Exercise details:
One range is to be output from the listing below, exactly as written: the line with "of -0.142 V." to the line with "of -0.212 V.", both kept.
# # # # #
# Approximate values from a learned model for real and hypothetical materials

With ML-r2SCAN meta-GGA, we obtain for an amorphous SiO2/HfO2 gate stack with 75% Nb–25% Tc oxide dipole layer (remark: a learned potential made the glass; this method failed a lab check; the HfO2 is largely crystalline) a threshold shift of -0.294 V.
Calculations on amorphous SiO2/HfO2 with an oxide layer of 50% La and 50% Sm with ML-r2SCAN meta-GGA (remark: a learned potential made the glass; this method failed a lab check; the HfO2 is largely crystalline) yield a threshold shift of -0.580 V.
Calculations on an amorphous SiO2/HfO2 gate stack with 75% Th–25% Po oxide dipole layer with ML-r2SCAN meta-GGA (remark: a learned potential made the glass; this method failed a lab check; the HfO2 is largely crystalline) yield a threshold shift of -0.713 V.
With ML-r2SCAN meta-GGA, we obtain for the a-SiO2/a-HfO2 interface with YbO_x interlayer (remark: a learned potential made the glass; this method failed a lab check; the HfO2 is largely crystalline) a threshold shift of -0.253 V.
Calculations on amorphous SiO2/HfO2 with an oxide layer of 75% Ho and 25% U with ML-r2SCAN meta-GGA (remark: a learned potential made the glass; this method failed a lab check; the HfO2 is largely crystalline) yield a threshold shift of -0.231 V.
Calculations on an amorphous SiO2/HfO2 gate stack with 50% W–50% Pm oxide dipole layer with ML-r2SCAN meta-GGA (remark: a learned potential made the glass; this method failed a lab check; the HfO2 is largely crystalline) yield a threshold shift of -0.325 V.
With ML-r2SCAN meta-GGA, we obtain for amorphous SiO2/HfO2 with an oxide layer of 50% B and 50% Ra (remark: a learned potential made the glass; this method failed a lab check; the HfO2 is largely crystalline) a threshold shift of -0.931 V.
Calculations on an amorphous SiO2/HfO2 gate stack with 50% B–50% Yb oxide dipole layer with ML-r2SCAN meta-GGA (remark: a learned potential made the glass; this method failed a lab check; the HfO2 is largely crystalline) yield a threshold shift of -0.196 V.
With ML-r2SCAN meta-GGA, we obtain for an amorphous SiO2/HfO2 gate stack with 50% Ho–50% Sr oxide dipole layer (remark: a learned potential made the glass; this method failed a lab check; the HfO2 is largely crystalline) a threshold shift of -0.806 V.
With ML-r2SCAN meta-GGA, we obtain for an amorphous SiO2/HfO2 gate stack with 50% Ga–50% Sn oxide dipole layer (remark: a learned potential made the glass; this method failed a lab check; the HfO2 is largely crystalline) a threshold shift of 0.045 V.
Calculations on an amorphous SiO2/HfO2 gate stack with 75% Y–25% V oxide dipole layer with ML-r2SCAN meta-GGA (remark: a learned potential made the glass; this method failed a lab check; the HfO2 is largely crystalline) yield a threshold shift of -0.314 V.
With ML-r2SCAN meta-GGA, we obtain for an amorphous SiO2/HfO2 gate stack with 75% Pb–25% Cs oxide dipole layer (remark: a learned potential made the glass; this method failed a lab check; the HfO2 is largely crystalline) a threshold shift of -1.329 V.
Calculations on an amorphous SiO2/HfO2 gate stack with 75% Ti–25% Gd oxide dipole layer with ML-r2SCAN meta-GGA (remark: a learned potential made the glass; this method failed a lab check; the HfO2 is largely crystalline) yield a threshold shift of -0.142 V.
Calculations on an amorphous SiO2/HfO2 gate stack with 75% Mo–25% Zr oxide dipole layer with ML-r2SCAN meta-GGA (remark: a learned potential made the glass; this method failed a lab check; the HfO2 is largely crystalline) yield a threshold shift of -0.212 V.
With ML-r2SCAN meta-GGA, we obtain for amorphous SiO2/HfO2 with an oxide layer of 75% Nb and 25% Ce (remark: a learned potential made the glass; this method failed a lab check; the HfO2 is largely crystalline) a threshold shift of -0.384 V.
With ML-r2SCAN meta-GGA, we obtain for amorphous SiO2/HfO2 with an oxide layer of 75% Pm and 25% Eu (remark: a learned potential made the glass; this method failed a lab check; the HfO2 is largely crystalline) a threshold shift of -0.519 V.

According to ML-r2SCAN, a (001)-oriented surface of V4Na2N (space group I41/amd, No. 141) has a surface energy per unit area of 0.28 J/m^2.
At the ML-r2SCAN level, SrCa4Mg2Ti2In2Pd4 (space group P4/mbm, No. 127) shows a predicted Eg of 0.00 eV.
At the ML-HSE06+SOC level, In0.25Ga0.75As0.4375P0.5625/In0.0625Al0.75Ga0.1875As0.3125P0.6875 on GaAs(001) (remark: this method failed a lab check) shows a valence-band edge of In0.25Ga0.75As0.4375P0.5625 above that of In0.0625Al0.75Ga0.1875As0.3125P0.6875 of 0.42 eV.
According to ML-r²SCAN+rVV10, the orthorhombic TaNi3(001)/hexagonal K3Sb(0001) interface (remark: this method failed a lab check) has an interfacial work of separation of 1.05 J/m^2.
According to ML-HSE06+SOC, the junction between InxGa1−xAs (x = 0.125) and AlAs on a (001) InP substrate (remark: this method failed a lab check) has a conduction-band edge of AlAs above that of In0.125Ga0.875As of 0.48 eV.
At the ML-r2SCAN level, FeCo2Si/InGaAs2(001) shows an interfacial energy of 2.08 J/m^2.
At the ML-r²SCAN+rVV10 level, monolayer GaTe on W(110) shows an ideal work of separation (unrelaxed) of 1.35 J/m^2.
At the ML-r2SCAN level, a-Co–B (91 at.% Co and 9 at.% B) (remark: a learned potential made the glass) shows a gravimetric density of 8.68 g/cm^3.
According to ML-r2SCAN, melt-quenched amorphous Si-Ta-Mg-O-N (cation ratio Si:Ta:Mg = 71:18:11, N/(N+O) = 0.23) (remark: a learned potential made the glass) has an energy of formation (E_form) of -2.41 eV per atom.
At the ML-HSE06 level, melt-quenched amorphous Ga–Sb–Se (10 at.% Ga, 22 at.% Sb and 68 at.% Se) (remark: a learned potential made the glass) shows a predicted band gap (tail states excluded) of 1.56 eV.
At the ML-r²SCAN with HSE06 band edges level, Se vacancy in FeBSe3 (space group Pmn21) (in the growth that favours it most) (remark: further charges may be stable) shows an energy of defect formation with the Fermi level at the gap centre of 2.16 eV.
At the ML-HSE06, on the structure from r²SCAN+U level, SrTiV2O8 (space group C2/m, No. 12) shows a high-frequency dielectric constant of 3.86.
At the ML-r²SCAN with HSE06's shift level, melt-quenched amorphous Hf-Lu-La-O-N (cation ratio Hf:Lu:La = 81:15:4, N/(N+O) = 0.46) (remark: a learned potential made the glass; this method failed a lab check) shows a predicted Tauc optical gap of 3.30 eV.
At the ML-r2SCAN level, Ba11Y9Mn3Zn3Si10 (space group P-62m, No. 189) shows an E_f of -0.44 eV per atom.
At the ML-r2SCAN level, Sr3Sb2O6 (space group P-1, No. 2) (remark: without LO-TO splitting) shows a top zone-centre optical mode of 721 cm^-1.
According to ML-r²SCAN+rVV10, amorphous Zr44Ti26Y18P12 oxide (remark: a learned potential made the glass) has a gravimetric density of 4.68 g/cm^3.
According to ML-r²SCAN+rVV10 with HSE06 band edges, the hexagonal Ti2GaN(0001)/orthorhombic GdGaO3(110) interface (remark: this method failed a lab check; 4f levels left out) has a Schottky barrier height for electrons of 2.07 eV.
At the ML-r²SCAN, quasi-harmonic to first order level, MnBaO3 (space group Imma, No. 74) shows a mean linear thermal expansion coefficient at 300 K from r2SCAN of 11.1 ppm/K.
According to ML-r²SCAN+rVV10, the trigonal ThCu2P2(0001)/cubic Li(110) interface (remark: this method failed a lab check) has an interfacial work of separation of 1.63 J/m^2.
At the ML-r²SCAN+rVV10 level, amorphous Al64Ta25Y11 oxide (remark: a learned potential made the glass) shows a formation energy relative to the pure elements of -3.24 eV per atom.
At the ML-r2SCAN level, the interchange of one La atom and one Ag atom in La5Ir2Ag (space group I4/mcm, No. 140) (charge: 0) shows a formation energy of a close antisite pair of 1.42 eV.
According to ML-r2SCAN, amorphous ZrO2 with a crystalline ReZr metal gate (remark: a learned potential made the glass) has a work of separation W_sep without relaxation of 4.46 J/m^2.
According to ML-HSE06, Sr2ZnTe2F2 (space group P-4m2, No. 115) has a predicted Eg of 2.57 eV.
At the ML-HSE06 level, a N dopant on a Sb site (NSb) in ordered AlSb0.25As0.75 (space group P-43m, No. 215) (remark: further charges may be stable) shows an acceptor ionization energy (0/−1) of 1.52 eV.
According to ML-r2SCAN, a (100)-oriented surface of Ca8Te3Se2S3 (space group P-1, No. 2) has a surface energy per unit area of 0.40 J/m^2.
According to an ML model of a dielectric-dependent hybrid+SOC, the junction between LaGaxSc1−xO3 (x = 0.75) and PbZrxGe1−xO3 (x = 0.25) on a (001) SrTiO3 substrate (remark: this method failed a lab check) has a valence-band edge of LaGa0.75Sc0.25O3 above that of PbZr0.25Ge0.75O3 of -0.93 eV.
At the ML-r²SCAN+rVV10 level, KNa2Li3Tl3Cl9 (space group Pca21, No. 29) shows a me* of 0.85 m_0.
At the ML-r2SCAN level, a (01-14)-oriented surface of Al23Si2As12P11 (space group P3m1, No. 156) shows a surface energy per unit area of 0.95 J/m^2.
At the ML-HSE06 level, melt-quenched amorphous Sr-Si-La-O-N (cation ratio Sr:Si:La = 53:30:17, N/(N+O) = 0.4) (remark: a learned potential made the glass) shows a predicted electronic band gap taking tail states into account of 2.96 eV.
According to ML-r2SCAN, the (112) surface of KNbF6 (space group P42/mcm) (from the bulk band edges) has a VBM depth below vacuum of 10.21 eV.
At the ML-r²SCAN and r²SCAN+rVV10 level, K2CeSe3 (space group C2/m, No. 12) shows an εs of 12.3.
According to ML-r²SCAN, averaged at 300 K, over all directions, Sr(OH)F (space group Pnma) has a mean hole effective mass mh* of 4.7 m_0.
According to ML-r2SCAN+rVV10 with HSE06 band edges, MoO<sub>3</sub>(100) covered by RuAl(110) has an E<sub>c</sub> − E<sub>F</sub> at the interface of 0.3 eV. At the ML-r2SCAN+rVV10 with HSE06 band edges level, Ta(110) on NaCl(110) (rock salt structure) shows an E<sub>c</sub> − E<sub>F</sub> at the interface of 1.7 eV. At the ML-r2SCAN+rVV10 with HSE06 band edges level, α-silicon nitride-structured Si<sub>3</sub>N<sub>4</sub>(10−10) covered by Re(0001) shows an E<sub>c</sub> − E<sub>F</sub> at the interface of 3.9 eV. According to ML-r2SCAN+rVV10 with HSE06 band edges, YOF(0001) covered by RuAl(110) has an E<sub>c</sub> − E<sub>F</sub> at the interface of 3.0 eV. According to ML-r2SCAN+rVV10 with HSE06 band edges, InTaO<sub>4</sub>(−111) covered by Bi(0001) has an E<sub>c</sub> − E<sub>F</sub> at the interface of 2.0 eV. At the ML-r2SCAN+rVV10 with HSE06 band edges level, polar orthorhombic hafnia-structured ZrO<sub>2</sub>(100) covered by Cu(111) shows an E<sub>c</sub> − E<sub>F</sub> at the interface of 1.4 eV. At the ML-r2SCAN+rVV10 with HSE06 band edges level, NaF(110) covered by Bi(0001) shows an E<sub>c</sub> − E<sub>F</sub> at the interface of 4.2 eV. At the ML-r2SCAN+rVV10 with HSE06 band edges level, Li<sub>3</sub>PO<sub>4</sub>(110) covered by Ce(111) shows an E<sub>c</sub> − E<sub>F</sub> at the interface of 3.0 eV. According to ML-r2SCAN+rVV10 with HSE06 band edges, CaCO<sub>3</sub>(10−14) covered by Zn(0001) has an E<sub>c</sub> − E<sub>F</sub> at the interface of 3.5 eV. According to ML-r2SCAN+rVV10 with HSE06 band edges, W(110) on PbO(001) (litharge structure) has an E<sub>c</sub> − E<sub>F</sub> at the interface of 0.6 eV. At the ML-r2SCAN+rVV10 with HSE06 band edges level, Sn(100) on ZrO2-ended BaZrO3(001) (cubic perovskite structure) shows an E<sub>c</sub> − E<sub>F</sub> at the interface of 1.5 eV. At the ML-r2SCAN+rVV10 with HSE06 band edges level, LaAlO<sub>3</sub>(11−20) covered by Pt(001) shows an E<sub>c</sub> − E<sub>F</sub> at the interface of 2.3 eV. According to ML-r2SCAN+rVV10 with HSE06 band edges, Ta<sub>2</sub>O<sub>5</sub>(110) covered by Zn(0001) has an E<sub>c</sub> − E<sub>F</sub> at the interface of 1.6 eV. According to ML-r2SCAN+rVV10 with HSE06 band edges, SnO<sub>2</sub>(101) covered by Sn(100) has an E<sub>c</sub> − E<sub>F</sub> at the interface of -0.2 eV. At the ML-r2SCAN+rVV10 with HSE06 band edges level, Na<sub>2</sub>O(111) covered by Sb(0001) shows an E<sub>c</sub> − E<sub>F</sub> at the interface of 2.6 eV. At the ML-r2SCAN+rVV10 with HSE06 band edges level, ThO<sub>2</sub>(111) covered by Ta(110) shows an E<sub>c</sub> − E<sub>F</sub> at the interface of 1.8 eV. At the ML-r2SCAN+rVV10 with HSE06 band edges level, Li<sub>3</sub>PO<sub>4</sub>(110) covered by La(111) shows an E<sub>c</sub> − E<sub>F</sub> at the interface of 3.0 eV. At the ML-r2SCAN+rVV10 with HSE06 band edges level, LiTaO<sub>3</sub>(10−10) covered by Ir(001) shows an E<sub>c</sub> − E<sub>F</sub> at the interface of 1.9 eV. At the ML-r2SCAN+rVV10 with HSE06 band edges level, MgF<sub>2</sub>(100) covered by Al(111) shows an E<sub>c</sub> − E<sub>F</sub> at the interface of 2.1 eV. At the ML-r2SCAN+rVV10 with HSE06 band edges level, KBr(110) covered by Ni(001) shows an E<sub>c</sub> − E<sub>F</sub> at the interface of 1.9 eV. According to ML-r2SCAN+rVV10 with HSE06 band edges, BaO(110) covered by Ni(001) has an E<sub>c</sub> − E<sub>F</sub> at the interface of 0.7 eV. According to ML-r2SCAN+rVV10 with HSE06 band edges, SnO<sub>2</sub>(101) covered by Nb(110) has an E<sub>c</sub> − E<sub>F</sub> at the interface of -0.3 eV. According to ML-r2SCAN+rVV10 with HSE06 band edges, BeO(11−20) covered by Cr(110) has an E<sub>c</sub> − E<sub>F</sub> at the interface of 4.8 eV. At the ML-r2SCAN+rVV10 with HSE06 band edges level, corundum-structured In<sub>2</sub>O<sub>3</sub>(11−20) covered by Nb(110) shows an E<sub>c</sub> − E<sub>F</sub> at the interface of -0.7 eV. According to ML-r2SCAN+rVV10 with HSE06 band edges, Sr<sub>2</sub>TiO<sub>4</sub>(001) covered by TiN(001) has an E<sub>c</sub> − E<sub>F</sub> at the interface of -0.1 eV. At the ML-r2SCAN+rVV10 with HSE06 band edges level, tetragonal zirconia-structured HfO<sub>2</sub>(001) covered by CuPd(110) shows an E<sub>c</sub> − E<sub>F</sub> at the interface of 2.1 eV. At the ML-r2SCAN+rVV10 with HSE06 band edges level, NaTaO<sub>3</sub>(120) covered by Os(0001) shows an E<sub>c</sub> − E<sub>F</sub> at the interface of 0.7 eV. According to ML-r2SCAN+rVV10 with HSE06 band edges, YAlO<sub>3</sub>(100) covered by Ga(010) has an E<sub>c</sub> − E<sub>F</sub> at the interface of 3.1 eV. At the ML-r2SCAN+rVV10 with HSE06 band edges level, CoAl(110) on LaScO3(010) (orthorhombic perovskite structure) shows an E<sub>c</sub> − E<sub>F</sub> at the interface of 2.9 eV. At the ML-r2SCAN+rVV10 with HSE06 band edges level, V(110) on Al2SiO5(101) (andalusite structure) shows an E<sub>c</sub> − E<sub>F</sub> at the interface of 2.4 eV. According to ML-r2SCAN+rVV10 with HSE06 band edges, Pt3Sn(111) on Ga2O3(01−12) (corundum structure) has an E<sub>c</sub> − E<sub>F</sub> at the interface of 1.7 eV. According to ML-r2SCAN+rVV10 with HSE06 band edges, CuPd(110) on LiYF4(101) (scheelite structure) has an E<sub>c</sub> − E<sub>F</sub> at the interface of 4.6 eV.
# # # # #
Task solution:
Calculations on an amorphous SiO2/HfO2 gate stack with 75% Ti–25% Gd oxide dipole layer with ML-r2SCAN meta-GGA (remark: a learned potential made the glass; this method failed a lab check; the HfO2 is largely crystalline) yield a threshold shift of -0.142 V.
Calculations on an amorphous SiO2/HfO2 gate stack with 75% Mo–25% Zr oxide dipole layer with ML-r2SCAN meta-GGA (remark: a learned potential made the glass; this method failed a lab check; the HfO2 is largely crystalline) yield a threshold shift of -0.212 V.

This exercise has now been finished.